**Exercise requirements:** Find "O 0 8.846 18.09" in the material below and restate exactly the line holding it together with every line that comes after.

**Extracted records:**
Relaxed surfaces of CrV2O5 (Cmcm)

Miller indices refer to the conventional cell with roughly a = 3.7 Å, b = 9.6 Å, c = 9.7 Å. A slab's termination, or an adsorbate's site, needn't be the most stable one. Unless it was free, the lattice is the bulk crystal's, which may come from another functional.

A (023) slab (8 Cr, 40 O and 16 V atoms, net moment 48 μB), relaxed in r2SCAN with the first 30 atoms held:
64
Lattice="3.7326 0 0 1.8663 17.3949 0 0 0 25.0445" pbc="T T F"
O 1.866 9.73 10.475
O 3.733 12.091 10.475
O 3.733 4.532 10.759
Cr 3.733 10.226 10.812
V 1.866 4.994 10.929
O 3.733 16.013 10.929
V 3.733 13.875 11.054
V 1.866 16.342 11.295
V 1.866 7.828 11.42
O 1.866 14.204 11.421
Cr 3.733 2.596 11.537
O 3.733 8.29 11.591
O 3.733 0.731 11.874
O 1.866 3.092 11.874
O 1.866 6.189 12.374
O 3.733 10.6 12.67
O 3.733 13.698 13.17
O 1.866 16.059 13.17
O 1.866 8.5 13.454
Cr 1.866 14.194 13.507
O 3.733 2.586 13.624
V 3.733 8.962 13.624
V 3.733 0.448 13.749
V 1.866 2.915 13.99
O 1.866 0.777 14.116
V 3.733 11.796 14.115
Cr 1.866 6.564 14.232
O 1.866 12.258 14.286
O 1.866 4.699 14.569
O 3.733 7.06 14.569
O 3.733 2.812 7.271
O 1.866 8.289 7.778
O 3.733 5.831 7.898
O 1.866 0.5 8.102
O 1.866 11.745 8.064
Cr 1.866 6.308 8.18
V 3.733 1.053 8.352
V 3.733 3.94 8.491
V 1.866 9.791 8.524
V 3.733 12.28 8.61
O 3.733 10.17 8.81
O 1.866 4.413 8.851
Cr 3.733 16.13 8.961
O 3.733 14.153 9.089
O 1.866 16.552 9.2
O 3.733 2.288 9.654
O 1.866 6.671 9.987
O 3.733 10.119 15.058
O 1.866 14.502 15.39
O 3.733 0.238 15.844
O 1.866 2.637 15.956
Cr 1.866 0.66 16.083
O 1.866 6.62 16.235
O 3.733 12.377 16.193
V 1.866 4.51 16.435
V 3.733 6.999 16.521
V 1.866 12.85 16.553
V 1.866 15.737 16.692
Cr 3.733 10.482 16.865
O 3.733 16.29 16.942
O 3.733 5.045 16.981
O 1.866 10.959 17.147
O 3.733 8.501 17.267
O 1.866 13.978 17.773

A (110) slab (6 Cr, 30 O and 12 V atoms, net moment 36 μB), relaxed in r2SCAN with the first 16 atoms held:
48
Lattice="5.1467 0 0 0 9.774 0 0 0 23.6989" pbc="T T F"
O 4.783 5.599 10.759
O 4.783 9.062 10.759
O 0.247 2.444 10.996
Cr 0.721 7.331 11.181
V 1.219 0.593 11.374
V 1.219 4.294 11.374
O 1.982 6.004 11.671
O 1.982 8.657 11.671
O 2.897 1.117 12.027
O 2.897 3.77 12.027
V 3.661 5.48 12.325
V 3.661 9.181 12.325
Cr 4.159 2.444 12.518
O 4.632 7.331 12.703
O 0.097 0.712 12.94
O 0.097 4.175 12.94
O 1.133 5.617 7.385
O 1.133 9.044 7.385
O 1.817 2.444 7.591
V 2.582 0.672 7.94
V 2.582 4.215 7.94
Cr 2.162 7.331 7.876
O 3.453 5.986 8.108
O 3.453 8.675 8.108
O 4.347 1.124 8.456
O 4.347 3.763 8.456
V 5.125 5.451 8.746
V 5.125 9.21 8.746
Cr 0.44 2.444 9.053
O 0.862 7.331 9.244
O 1.478 0.724 9.503
O 1.478 4.163 9.503
O 3.402 5.611 14.196
O 3.402 9.05 14.196
O 4.017 2.444 14.455
Cr 4.439 7.331 14.646
V 4.901 0.564 14.953
V 4.901 4.323 14.953
O 0.532 6.011 15.243
O 0.532 8.651 15.243
O 1.427 1.099 15.591
O 1.427 3.788 15.591
Cr 2.717 2.444 15.823
V 2.298 5.559 15.759
V 2.298 9.102 15.759
O 3.063 7.331 16.108
O 3.747 0.73 16.314
O 3.747 4.157 16.314

A (100) slab (12 Cr, 60 O and 24 V atoms, net moment 72 μB), relaxed in r2SCAN with the first 32 atoms held:
96
Lattice="9.5929 0 0 0 9.774 0 0 0 23.8915" pbc="T T F"
V 8.283 0.593 11.013
O 3.008 0.712 11.013
O 0.491 1.117 11.013
Cr 1.845 2.444 11.013
O 7.24 2.444 11.013
O 0.491 3.77 11.013
O 3.008 4.175 11.013
V 8.283 4.294 11.013
V 1.31 5.48 11.013
O 6.584 5.599 11.013
O 9.102 6.004 11.013
O 2.353 7.331 11.013
Cr 7.748 7.331 11.013
O 9.102 8.657 11.013
O 6.584 9.062 11.013
V 1.31 9.181 11.013
V 3.486 0.593 12.879
O 7.805 0.712 12.879
O 5.287 1.117 12.879
O 2.444 2.444 12.879
Cr 6.641 2.444 12.879
O 5.287 3.77 12.879
O 7.805 4.175 12.879
V 3.486 4.294 12.879
V 6.107 5.48 12.879
O 1.788 5.599 12.879
O 4.306 6.004 12.879
Cr 2.952 7.331 12.879
O 7.149 7.331 12.879
O 4.306 8.657 12.879
O 1.788 9.062 12.879
V 6.107 9.181 12.879
O 0.42 1.114 7.057
O 0.42 3.773 7.057
O 9.173 6.001 7.057
O 9.173 8.66 7.057
V 8.219 0.657 7.308
O 7.464 2.444 7.277
V 8.219 4.231 7.308
V 1.373 5.544 7.308
O 2.129 7.331 7.277
V 1.373 9.118 7.308
O 2.825 0.721 7.353
Cr 1.724 2.444 7.411
O 2.825 4.166 7.353
O 6.768 5.608 7.353
Cr 7.869 7.331 7.411
O 6.768 9.053 7.353
V 3.467 0.582 9.077
O 5.288 1.115 9.08
O 5.288 3.772 9.08
V 3.467 4.305 9.077
V 6.125 5.469 9.077
O 4.305 6.002 9.08
O 4.305 8.659 9.08
V 6.125 9.192 9.077
O 7.826 0.735 9.187
O 2.436 2.444 9.172
Cr 6.651 2.444 9.158
O 7.826 4.152 9.187
O 1.767 5.622 9.187
Cr 2.942 7.331 9.158
O 7.157 7.331 9.172
O 1.767 9.039 9.187
O 3.029 0.735 14.705
Cr 1.855 2.444 14.734
O 7.232 2.444 14.719
O 3.029 4.152 14.705
O 6.564 5.622 14.705
O 2.361 7.331 14.719
Cr 7.738 7.331 14.734
O 6.564 9.039 14.705
V 8.264 0.582 14.814
O 0.492 1.115 14.812
O 0.492 3.772 14.812
V 8.264 4.305 14.814
V 1.329 5.469 14.814
O 9.101 6.002 14.812
O 9.101 8.659 14.812
V 1.329 9.192 14.814
O 7.621 0.721 16.538
Cr 6.52 2.444 16.48
O 7.621 4.166 16.538
O 1.971 5.608 16.538
Cr 3.073 7.331 16.48
O 1.971 9.053 16.538
V 3.423 0.657 16.584
O 2.668 2.444 16.615
V 3.423 4.231 16.584
V 6.17 5.544 16.584
O 6.925 7.331 16.615
V 6.17 9.118 16.584
O 5.216 1.114 16.834
O 5.216 3.773 16.834
O 4.377 6.001 16.834
O 4.377 8.66 16.834

A (011) slab (8 Cr, 40 O and 16 V atoms, net moment 48 μB), relaxed in r2SCAN with the first 22 atoms held:
64
Lattice="3.7326 0 0 0 13.6951 0 0 0 28.3178" pbc="T T F"
O 1.866 9.626 11.868
V 0 3.726 12.086
O 0 5.847 12.384
O 1.866 3.976 12.51
V 1.866 6.097 12.808
O 0 0.197 13.026
O 1.866 11.678 13.381
V 0 12.098 13.639
O 1.866 7.732 13.727
Cr 1.866 9.627 13.764
O 0 3.136 14.126
O 0 10.047 14.191
Cr 1.866 3.555 14.554
O 1.866 5.45 14.591
V 0 1.085 14.679
O 1.866 1.504 14.937
O 0 12.986 15.291
V 1.866 7.086 15.509
O 1.866 9.206 15.807
O 0 7.336 15.933
V 0 9.457 16.232
O 1.866 3.557 16.449
O 0 10.175 7.439
Cr 1.866 10.618 7.809
O 1.866 12.603 7.76
V 0 8.195 8.067
O 1.866 8.607 8.093
O 0 6.512 8.281
O 1.866 2.204 8.737
V 1.866 0.216 8.815
O 0 0.516 9.167
V 0 2.61 9.373
O 1.866 10.609 9.656
O 0 8.391 9.953
O 0 4.337 10.227
Cr 0 6.24 10.256
V 1.866 8.726 10.294
O 1.866 6.687 10.713
O 1.866 13.503 10.715
Cr 0 0.184 11.155
O 0 2.081 11.17
V 1.866 11.448 11.281
O 0 11.862 11.522
O 0 1.32 16.796
V 1.866 1.734 17.036
O 0 11.102 17.148
Cr 0 12.999 17.163
O 1.866 6.496 17.604
O 1.866 13.374 17.603
V 1.866 4.457 18.024
Cr 0 6.942 18.061
O 0 8.846 18.09
O 0 4.792 18.365
O 1.866 2.573 18.662
V 0 10.572 18.945
O 0 12.667 19.151
V 1.866 12.966 19.503
O 1.866 10.979 19.58
O 0 6.671 20.037
O 1.866 4.576 20.225
V 0 4.988 20.251
Cr 1.866 2.565 20.509
O 1.866 0.58 20.558
O 0 3.007 20.879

**Solved problem:**
O 0 8.846 18.09
O 0 4.792 18.365
O 1.866 2.573 18.662
V 0 10.572 18.945
O 0 12.667 19.151
V 1.866 12.966 19.503
O 1.866 10.979 19.58
O 0 6.671 20.037
O 1.866 4.576 20.225
V 0 4.988 20.251
Cr 1.866 2.565 20.509
O 1.866 0.58 20.558
O 0 3.007 20.879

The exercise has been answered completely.